▶ Required work
One line at a time, check the entries below for the word "vacancy", and copy each line that has it.

(Dataset entries)
────────────────
Surrogate-model predictions for possibly hypothetical materials (not first-principles results)

α-In2Se3 monolayer (octahedral indium down) in contact with rhenium(0001) by ML-r²SCAN+rVV10 -> unrelaxed interfacial cleavage energy 2.92 J/m²
glassy Mg/Nb-doped Ta2O5 (18 cation % Mg and 6 cation % Nb) by ML-r²SCAN+rVV10 (remark: a learned potential made the glass) -> ΔE_f -3.03 eV per atom
Au2O3 (Fdd2), H at an interstitial site by ML-DD-RSH-CAM (remark: further charges may be stable) -> (+1/0) CTL above the VBM 2.15 eV
Cs7(CN)I6 (R3) by ML-r2SCAN -> formation energy from the elements -1.43 eV per atom
Rb2Co10GeSeS17 (Imma) by ML-r²SCAN+rVV10 -> orientation-averaged linear expansion coefficient α(300 K) 10.1 ppm/°C
V2FeRh4Sb (P4/mmm), (001) surface by ML-r2SCAN -> work function 4.43 eV
glassy gallium-tellurium-selenium (17 at.% Ga, 47 at.% Te and 36 at.% Se) by ML-r²SCAN+rVV10 (remark: a learned potential made the glass) -> ΔE_f -0.16 eV per atom
glassy (Ba0.64Sr0.36)O by ML-r²SCAN with HSE06's shift (remark: a learned potential made the glass; this method failed a lab check) -> predicted Tauc optical gap 3.41 eV
SrGe2VO7 (C2), Ru at an interstitial site, in the growth limit that most favours this defect by ML-r²SCAN with HSE06 band edges (remark: further charges may be stable) -> midgap formation energy 3.16 eV
SrCu2P2 (I4/mmm), neutral missing Cu atom, Cu-rich conditions by ML-r2SCAN -> formation enthalpy 0.28 eV
glassy titanium-antimony-selenium (29 at.% Ti, 31 at.% Sb and 40 at.% Se) by ML-r²SCAN+rVV10 (remark: a learned potential made the glass) -> volumetric mass density 5.23 g cm⁻³
CsAcSnSe3 (P21/m), Cs-on-Sn antisite by ML-r²SCAN+rVV10 with HSE06 band edges (remark: further charges may be stable) -> (0/−1) CTL above the VBM 0.41 eV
the calcium gallium silicide CaGa2Si2 (P-3m1) was studied in ML-r2SCAN, where its minimum reflectance of the dip equals 46.5 %.
La5In5P5Ir9Rh6 (P-3m1) was studied in ML-r2SCAN, where its minimum reflectance of the dip equals 46.6 %.
intermetallic Pd6Sn5Al (Immm) was studied in ML-r2SCAN, where its minimum reflectance of the dip equals 56.6 %.
HfMnZn6IrPd7 (P4/mmm) was studied in ML-r2SCAN, where its minimum reflectance of the dip equals 47.8 %.
Within ML-r2SCAN+rVV10, intermetallic Ca4Al2Cu2Au (Cmcm) is found to have a minimum reflectance of the dip of 53.3 %.
the tungsten germanide W2Ge7 (C2/m) was studied in ML-r2SCAN, where its minimum reflectance of the dip equals 49.2 %.
Zn2Fe6B13Sb (Fm-3m) was studied in ML-r2SCAN, where its minimum reflectance of the dip equals 46.1 %.
intermetallic YAg4In (F-43m) was studied in ML-r2SCAN, where its minimum reflectance of the dip equals 60.4 %.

# ML estimates for materials that may not exist (not calculations)

ML-r2SCAN and r2SCAN+rVV10 gives CsK$_3$BaCa$_3$I$_{12}$ in C2 an electronic permittivity of 3.13.
ML-r2SCAN predicts that Sr$_4$FeNb$_3$I$_{12}$ in Im$\bar{3}$m has a plasma frequency of 0.89 eV.
ML-r2SCAN+rVV10 predicts that the La$_2$Si$_2$O$_7$(001) (P2$_1$/c)/ZrCl$_2$(0001) (R3m) interface (remark: this method failed a lab check) has a work of separation of 0.30 J/m².
ML-r2SCAN gives a dilute Ru impurity in Sn (tin) in Fd$\bar{3}$m a heat of solution from its element of 2.07 eV.
ML-r2SCAN predicts that Sr$_2$La$_5$Y$_5$In$_4$ (010) in Pnnm has an adsorption energy of NH3 by r2SCAN of -1.05 eV.
ML-HSE06 on a learned potential's paths predicts that Cu vacancy hopping in Cu$_3$TaTeS$_3$ in R3m (ion charge: 1, path: the easiest) has a migration barrier of 0.97 eV.
ML-r2SCAN+rVV10 with HSE06 band edges gives Ag on In's site in InAs in F-43m (remark: further charges may be stable) a transition level above valence band (0/-1) of 0.10 eV.
an ML model of a learned potential predicts that amorphous silicon tantalum aluminum oxide (Si$_{0.66}$Ta$_{0.22}$Al$_{0.12}$O$_{2.05}$) has a density of 3.28 g/cm³.
ML-r2SCAN+rVV10 with HSE06 band edges gives I4/m Ti5Te4(110) on Fm-3m Rb2Te(111) (remark: this method failed a lab check) an electron barrier of 1.14 eV.
ML-r2SCAN gives Tm$_2$PdGe$_2$ (211) in P4/mbm a surface energy of 1.28 J/m².
ML-HSE06 + SOC predicts that InAs0.375P0.625/AlAs0.125Sb0.875 on InP(001) (remark: this method failed a lab check) has an electron barrier from the first layer into the second of 0.77 eV.
ML-r2SCAN predicts that NaMn$_4$N$_4$ (112) in I4/m has a work function of 3.85 eV.
ML-r2SCAN+rVV10 with HSE06 band edges predicts that Te(10$\bar{1}$0) (P3$_1$21) contacted by Pt$_2$Si(100) (I4/mmm) (remark: this method failed a lab check) has an electron barrier of 0.30 eV.
ML-r2SCAN+rVV10 gives amorphous tantalum hafnium oxide (Ta$_{0.69}$Hf$_{0.31}$O$_{2.345}$) (remark: a learned potential made the glass) a density of 8.10 g/cm³.
ML-r2SCAN gives Y$_3$Zn$_3$Cd$_4$Rh$_2$ in P6$_3$/mcm a plasma frequency of 3.22 eV.
ML-r2SCAN predicts that Pd$_6$BiAs$_2$ (11$\bar{2}$1) in P$\bar{6}$2m has a work function of 4.65 eV.
ML-r2SCAN with HSE06 band edges predicts that F on Te's site in Li8N2Te in I41md (remark: further charges may be stable) has a transition level above valence band (0/-1) of 2.38 eV.
ML-r2SCAN on a learned potential's paths gives O vacancy hopping in C$_{16}$H$_{30}$N$_4$O$_2$S$_2$ in P1 (ion charge: -2, path: the easiest) a migration barrier of 1.18 eV.
ML-r2SCAN predicts that SrAu$_5$Cd (105) in I$\bar{4}$m2 has a work function of 3.93 eV.
ML-r2SCAN+rVV10 with HSE06 band edges gives monolayer SnS2 on HfSiS (remark: this method failed a lab check) an electron barrier of 0.25 eV.
ML-r2SCAN gives ZnSc$_2$TiO$_6$ in R3 an electron effective mass of 6.4 electron masses.
ML-r2SCAN+rVV10 with HSE06 band edges predicts that N on Te's site in Nb2SiTe4 in P21/c (remark: further charges may be stable) has a transition level above valence band (0/-1) of 0.14 eV.
ML-r2SCAN gives a dilute Ga impurity in A15 niobium a heat of solution from its element of -0.97 eV.
ML-r2SCAN gives a-Si-K (17 at.% K, balance Si) (remark: a learned potential made the glass) a density of 2.96 g/cm³.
────────────────
▶ Response below
ML-HSE06 on a learned potential's paths predicts that Cu vacancy hopping in Cu$_3$TaTeS$_3$ in R3m (ion charge: 1, path: the easiest) has a migration barrier of 0.97 eV.
ML-r2SCAN on a learned potential's paths gives O vacancy hopping in C$_{16}$H$_{30}$N$_4$O$_2$S$_2$ in P1 (ion charge: -2, path: the easiest) a migration barrier of 1.18 eV.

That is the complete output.